> **WORK ITEM**
Lines from the one containing "Se 0 7.61 11.131" through the last line of the material below: print these exactly, and only these.

┌─ INFORMATION

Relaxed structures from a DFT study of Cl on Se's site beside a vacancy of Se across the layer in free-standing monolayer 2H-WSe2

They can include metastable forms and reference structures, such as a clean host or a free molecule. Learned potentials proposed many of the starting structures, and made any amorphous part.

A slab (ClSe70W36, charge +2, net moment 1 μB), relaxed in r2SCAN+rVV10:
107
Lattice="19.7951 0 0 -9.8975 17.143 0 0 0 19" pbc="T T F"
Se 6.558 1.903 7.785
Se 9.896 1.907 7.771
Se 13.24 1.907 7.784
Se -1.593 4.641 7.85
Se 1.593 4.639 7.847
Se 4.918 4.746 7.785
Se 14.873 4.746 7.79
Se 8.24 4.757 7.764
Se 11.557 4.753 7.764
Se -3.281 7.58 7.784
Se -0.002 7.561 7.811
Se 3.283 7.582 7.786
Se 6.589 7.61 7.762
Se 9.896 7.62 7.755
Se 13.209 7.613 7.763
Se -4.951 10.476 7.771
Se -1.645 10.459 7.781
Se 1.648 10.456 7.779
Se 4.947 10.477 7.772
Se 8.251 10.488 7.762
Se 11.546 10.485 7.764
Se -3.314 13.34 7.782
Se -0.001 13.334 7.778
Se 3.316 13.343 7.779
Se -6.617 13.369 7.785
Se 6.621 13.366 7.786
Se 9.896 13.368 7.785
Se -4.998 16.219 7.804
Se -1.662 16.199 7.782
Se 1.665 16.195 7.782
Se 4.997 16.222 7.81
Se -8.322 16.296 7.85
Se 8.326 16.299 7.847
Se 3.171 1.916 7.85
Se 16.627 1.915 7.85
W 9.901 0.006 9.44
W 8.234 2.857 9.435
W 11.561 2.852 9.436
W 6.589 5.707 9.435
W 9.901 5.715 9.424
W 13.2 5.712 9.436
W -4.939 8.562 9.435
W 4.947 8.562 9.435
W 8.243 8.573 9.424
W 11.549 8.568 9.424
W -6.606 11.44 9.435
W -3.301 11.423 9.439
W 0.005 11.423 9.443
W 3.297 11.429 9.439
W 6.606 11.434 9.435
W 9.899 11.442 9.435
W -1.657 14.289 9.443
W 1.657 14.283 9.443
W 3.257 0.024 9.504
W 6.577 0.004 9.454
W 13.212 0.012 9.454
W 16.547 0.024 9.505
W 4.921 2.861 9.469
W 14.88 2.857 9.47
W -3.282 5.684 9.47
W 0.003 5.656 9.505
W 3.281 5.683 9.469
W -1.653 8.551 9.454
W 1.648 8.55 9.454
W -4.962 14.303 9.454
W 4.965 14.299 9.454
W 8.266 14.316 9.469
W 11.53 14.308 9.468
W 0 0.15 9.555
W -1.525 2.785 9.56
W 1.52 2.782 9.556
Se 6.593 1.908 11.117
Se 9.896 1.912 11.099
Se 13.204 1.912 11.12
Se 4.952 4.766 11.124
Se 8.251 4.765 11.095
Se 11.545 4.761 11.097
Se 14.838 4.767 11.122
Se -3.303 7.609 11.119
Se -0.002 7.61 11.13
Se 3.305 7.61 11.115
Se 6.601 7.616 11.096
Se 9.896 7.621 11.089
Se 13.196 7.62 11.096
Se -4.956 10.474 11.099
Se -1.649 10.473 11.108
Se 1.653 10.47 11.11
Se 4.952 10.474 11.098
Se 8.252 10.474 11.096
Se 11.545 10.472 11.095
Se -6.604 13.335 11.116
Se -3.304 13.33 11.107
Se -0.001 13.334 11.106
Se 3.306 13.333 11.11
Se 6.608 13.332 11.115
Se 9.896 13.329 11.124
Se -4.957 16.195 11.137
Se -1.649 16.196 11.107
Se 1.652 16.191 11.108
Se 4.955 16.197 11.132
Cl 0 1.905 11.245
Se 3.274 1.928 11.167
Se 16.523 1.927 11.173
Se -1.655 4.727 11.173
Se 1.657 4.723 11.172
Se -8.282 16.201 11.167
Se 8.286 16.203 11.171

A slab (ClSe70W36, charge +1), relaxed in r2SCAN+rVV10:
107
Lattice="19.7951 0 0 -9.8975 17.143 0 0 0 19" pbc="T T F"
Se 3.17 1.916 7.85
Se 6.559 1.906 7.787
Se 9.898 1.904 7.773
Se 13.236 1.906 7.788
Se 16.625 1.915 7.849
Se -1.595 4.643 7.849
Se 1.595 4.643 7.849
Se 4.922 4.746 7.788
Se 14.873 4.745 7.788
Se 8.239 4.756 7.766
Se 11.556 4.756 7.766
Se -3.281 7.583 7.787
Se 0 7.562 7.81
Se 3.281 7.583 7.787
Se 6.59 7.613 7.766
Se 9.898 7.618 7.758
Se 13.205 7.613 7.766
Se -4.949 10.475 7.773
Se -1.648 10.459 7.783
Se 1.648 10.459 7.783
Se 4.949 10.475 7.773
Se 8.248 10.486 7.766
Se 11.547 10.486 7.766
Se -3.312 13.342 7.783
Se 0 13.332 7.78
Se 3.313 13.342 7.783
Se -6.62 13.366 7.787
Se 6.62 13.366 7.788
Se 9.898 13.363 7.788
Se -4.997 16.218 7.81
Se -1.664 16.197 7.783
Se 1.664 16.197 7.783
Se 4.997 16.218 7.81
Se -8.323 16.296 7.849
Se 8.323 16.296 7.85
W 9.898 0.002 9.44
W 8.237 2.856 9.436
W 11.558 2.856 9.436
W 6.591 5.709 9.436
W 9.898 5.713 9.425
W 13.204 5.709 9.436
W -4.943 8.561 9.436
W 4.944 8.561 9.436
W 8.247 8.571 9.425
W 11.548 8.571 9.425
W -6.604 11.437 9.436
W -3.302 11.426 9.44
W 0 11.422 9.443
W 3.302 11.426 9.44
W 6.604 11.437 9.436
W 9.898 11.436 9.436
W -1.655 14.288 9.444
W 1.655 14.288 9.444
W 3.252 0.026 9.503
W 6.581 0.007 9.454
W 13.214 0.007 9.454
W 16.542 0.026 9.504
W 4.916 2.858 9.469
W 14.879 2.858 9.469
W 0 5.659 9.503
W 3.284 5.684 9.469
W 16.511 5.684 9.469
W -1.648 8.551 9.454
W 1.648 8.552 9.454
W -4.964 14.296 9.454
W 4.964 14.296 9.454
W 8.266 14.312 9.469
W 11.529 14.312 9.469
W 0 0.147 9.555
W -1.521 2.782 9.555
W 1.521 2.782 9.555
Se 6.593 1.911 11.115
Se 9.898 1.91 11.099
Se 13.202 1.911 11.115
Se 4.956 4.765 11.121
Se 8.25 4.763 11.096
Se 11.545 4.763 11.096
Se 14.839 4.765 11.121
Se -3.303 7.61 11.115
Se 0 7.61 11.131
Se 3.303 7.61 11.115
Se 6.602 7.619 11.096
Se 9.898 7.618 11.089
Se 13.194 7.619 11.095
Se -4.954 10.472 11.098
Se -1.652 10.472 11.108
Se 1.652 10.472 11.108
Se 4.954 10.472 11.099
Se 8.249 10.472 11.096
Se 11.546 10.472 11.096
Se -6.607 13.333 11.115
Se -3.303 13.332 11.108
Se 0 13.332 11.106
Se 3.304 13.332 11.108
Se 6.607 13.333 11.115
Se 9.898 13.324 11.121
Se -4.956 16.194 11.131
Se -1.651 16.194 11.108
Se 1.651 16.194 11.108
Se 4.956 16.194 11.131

└─

> **FINAL ANSWER**
Se 0 7.61 11.131
Se 3.303 7.61 11.115
Se 6.602 7.619 11.096
Se 9.898 7.618 11.089
Se 13.194 7.619 11.095
Se -4.954 10.472 11.098
Se -1.652 10.472 11.108
Se 1.652 10.472 11.108
Se 4.954 10.472 11.099
Se 8.249 10.472 11.096
Se 11.546 10.472 11.096
Se -6.607 13.333 11.115
Se -3.303 13.332 11.108
Se 0 13.332 11.106
Se 3.304 13.332 11.108
Se 6.607 13.333 11.115
Se 9.898 13.324 11.121
Se -4.956 16.194 11.131
Se -1.651 16.194 11.108
Se 1.651 16.194 11.108
Se 4.956 16.194 11.131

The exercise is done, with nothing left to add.